* Problem statement *
Below are some entries. Copy each line in them that holds "plane".

Collected data:
━━━━━━━━
Relaxed structures: Zn0.1875Cd0.8125S0.625Se0.375/Hg0.3125Zn0.6875S0.6875Se0.3125 on GaAs(110)

Each layer is strained to the substrate's lattice, and an alloy is one quasirandom cell.

Bulk Zn0.1875Cd0.8125S0.625Se0.375, strained in its (110) plane (13 Cd, 10 S, 6 Se and 3 Zn atoms), relaxed in r2SCAN+rVV10:
32
Lattice="7.9917 0 0 0 11.302 0 0 0 8.6127" pbc="T T T"
Zn 7.968 0.124 1.067
Cd 3.997 0.238 1.068
Se 1.892 4.205 1.103
S 6.113 4.215 1.105
Cd 4.057 5.676 1.136
Se 1.912 9.998 1.096
Se 6.061 9.968 1.09
Zn 7.93 5.634 1.174
S 7.966 6.912 3.114
S 7.959 1.156 3.238
Cd 6.096 2.841 3.216
Cd 1.959 8.463 3.199
S 4.023 1.441 3.256
Cd 1.899 2.753 3.277
S 4.022 7.034 3.256
Cd 6.04 8.541 3.274
Cd 3.998 5.583 5.315
Cd 0.001 5.689 5.321
Cd 4.056 0.121 5.393
Zn 7.932 0.066 5.373
S 1.961 4.13 5.365
S 6.034 4.127 5.368
Se 1.898 9.946 5.355
S 6.106 9.958 5.356
S 7.96 1.176 7.515
S 4.022 1.477 7.512
Cd 1.893 2.808 7.497
Se 4.021 7.01 7.504
Cd 6.06 8.624 7.477
Cd 6.102 2.893 7.562
Cd 1.94 8.557 7.555
Se 7.968 6.862 7.664

Bulk Hg0.3125Zn0.6875S0.6875Se0.3125, strained in its (110) plane (5 Hg, 11 S, 5 Se and 11 Zn atoms), relaxed in r2SCAN+rVV10:
32
Lattice="7.9917 0 0 0 11.302 0 0 0 7.894" pbc="T T T"
Hg 0.066 0.043 0.938
S 5.978 4.308 0.874
S 2.149 9.922 0.862
Zn 3.914 0.13 0.95
S 2.033 4.199 1.008
Zn 0.028 5.491 0.972
Zn 3.981 5.545 1.038
Se 5.854 9.945 1.114
Hg 5.898 2.78 2.927
S 3.807 1.344 2.964
S 0.133 1.569 2.964
Zn 2.025 2.875 2.96
S 4.089 6.901 2.953
Se 7.879 6.958 2.955
Zn 5.878 8.415 3.032
Hg 2.046 8.459 2.953
S 5.834 9.946 4.812
S 2.045 4.192 4.91
Zn 0.124 5.541 4.941
Zn 3.917 5.596 4.874
Hg 7.973 0.006 4.966
Zn 3.964 0.072 4.961
Se 5.99 4.318 5.053
S 2.125 9.929 5.053
S 4.002 1.477 6.901
S 0.023 1.7 6.896
Zn 2.064 2.888 6.906
Se 3.85 6.914 6.912
Se 0.187 6.982 6.914
Hg 5.994 8.411 6.863
Zn 2.071 8.543 6.907
Zn 5.961 2.827 6.969

A superlattice of the two layers (26 Cd, 10 Hg, 42 S, 22 Se and 28 Zn atoms), relaxed in r2SCAN:
128
Lattice="7.9917 0 0 0 11.302 0 0 0 33.0134" pbc="T T T"
Cd 3.964 0.204 1.001
Se 1.925 4.131 1.027
Se 1.895 9.938 0.995
S 6.105 4.186 1.07
Zn 7.967 5.587 1.113
Se 6.096 10.026 1.103
Zn 0.029 0.18 1.186
Cd 4.05 5.646 1.162
S 7.977 6.864 3.068
Cd 1.959 8.439 3.133
S 4.038 1.387 3.218
Cd 6.095 2.815 3.192
S 4.044 7.041 3.249
Cd 6.076 8.535 3.244
S 0.004 1.171 3.32
Cd 1.951 2.753 3.255
S 1.988 4.125 5.348
S 6.036 4.11 5.341
Cd 4.017 5.589 5.307
Cd 0.01 5.664 5.29
Se 1.913 9.906 5.312
Zn 7.958 0.041 5.413
Cd 4.074 0.077 5.371
S 6.133 9.926 5.354
S 7.98 1.178 7.504
S 4.029 1.429 7.501
Cd 1.927 2.799 7.481
Cd 6.093 2.865 7.524
Se 4.036 6.988 7.506
Cd 1.953 8.525 7.517
Cd 6.08 8.591 7.475
Se 7.985 6.825 7.642
Zn 7.975 0.107 9.639
Cd 3.999 0.207 9.692
Se 1.899 4.167 9.724
S 6.107 4.192 9.678
Cd 4.052 5.65 9.747
Se 6.071 9.947 9.693
Se 1.912 9.972 9.668
Zn 7.934 5.596 9.767
S 7.962 6.883 11.702
S 7.96 1.158 11.766
Cd 6.068 2.814 11.782
S 4.022 7.044 11.843
Cd 1.945 8.446 11.775
S 4.023 1.379 11.908
Cd 1.921 2.727 11.916
Cd 6.051 8.533 11.889
Zn 7.923 0.048 13.845
S 6 4.135 13.905
Cd 0.012 5.643 13.904
Cd 3.984 5.614 13.899
Se 1.888 9.914 13.942
S 1.993 4.108 14.002
S 6.1 9.926 13.993
Cd 4.04 0.088 14.081
S 7.99 1.359 15.798
Cd 5.988 2.869 16.08
Cd 6.011 8.547 16.108
Cd 1.99 2.885 16.215
Se 0.022 6.886 16.211
Se 4.006 6.88 16.19
Cd 2.018 8.547 16.157
S 3.992 1.34 16.294
Hg 0.004 0.082 17.992
S 6.002 4.341 18.126
S 2.115 9.993 18.192
Zn 3.92 0.111 18.268
S 2.028 4.305 18.332
Zn 0.016 5.545 18.252
Zn 4.025 5.598 18.264
Se 5.844 9.918 18.324
S 0.141 1.564 20.074
S 3.819 1.382 20.232
Hg 5.919 2.8 20.165
Zn 2.022 2.894 20.211
S 4.085 6.925 20.199
Se 7.872 6.994 20.227
Hg 2.042 8.483 20.231
Zn 5.869 8.435 20.271
S 5.835 9.979 22.037
Hg 7.976 0.056 22.123
Zn 3.91 5.599 22.108
Zn 3.964 0.101 22.212
S 2.027 4.199 22.165
Zn 0.114 5.557 22.197
Se 5.986 4.324 22.3
S 2.122 9.965 22.316
S 3.99 1.501 24.145
S 0.008 1.683 24.127
Se 3.845 6.931 24.146
Hg 5.991 8.43 24.074
Zn 5.96 2.835 24.22
Zn 2.031 2.893 24.155
Se 0.184 7.004 24.163
Zn 2.068 8.573 24.162
S 5.979 4.315 26.024
S 2.133 9.941 26.015
Hg 0.043 0.07 26.112
Zn 3.908 0.14 26.064
S 2.017 4.217 26.136
Zn 0.021 5.522 26.115
Zn 3.979 5.553 26.162
Se 5.841 9.948 26.233
S 3.805 1.375 28.061
Hg 5.901 2.812 28.1
Zn 2.017 2.888 28.075
S 4.082 6.889 28.092
Se 7.868 6.974 28.109
Hg 2.048 8.465 28.099
S 0.125 1.574 28.158
Zn 5.859 8.421 28.154
S 5.825 9.985 29.902
Zn 3.959 0.1 30.048
S 2.008 4.205 30.03
Zn 3.909 5.596 30.034
Zn 0.092 5.559 30.095
Hg 7.955 0.048 30.204
S 2.107 9.966 30.177
Se 5.99 4.316 30.261
S 4.007 1.58 31.893
Zn 1.99 2.831 31.955
Se 3.852 7.051 31.978
Hg 6.028 8.501 31.966
Zn 1.977 8.572 32.012
Se 0.144 6.965 32.09
Zn 6.017 2.827 32.18
S 0.008 1.552 32.276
━━━━━━━━
* Response below *
Bulk Zn0.1875Cd0.8125S0.625Se0.375, strained in its (110) plane (13 Cd, 10 S, 6 Se and 3 Zn atoms), relaxed in r2SCAN+rVV10:
Bulk Hg0.3125Zn0.6875S0.6875Se0.3125, strained in its (110) plane (5 Hg, 11 S, 5 Se and 11 Zn atoms), relaxed in r2SCAN+rVV10:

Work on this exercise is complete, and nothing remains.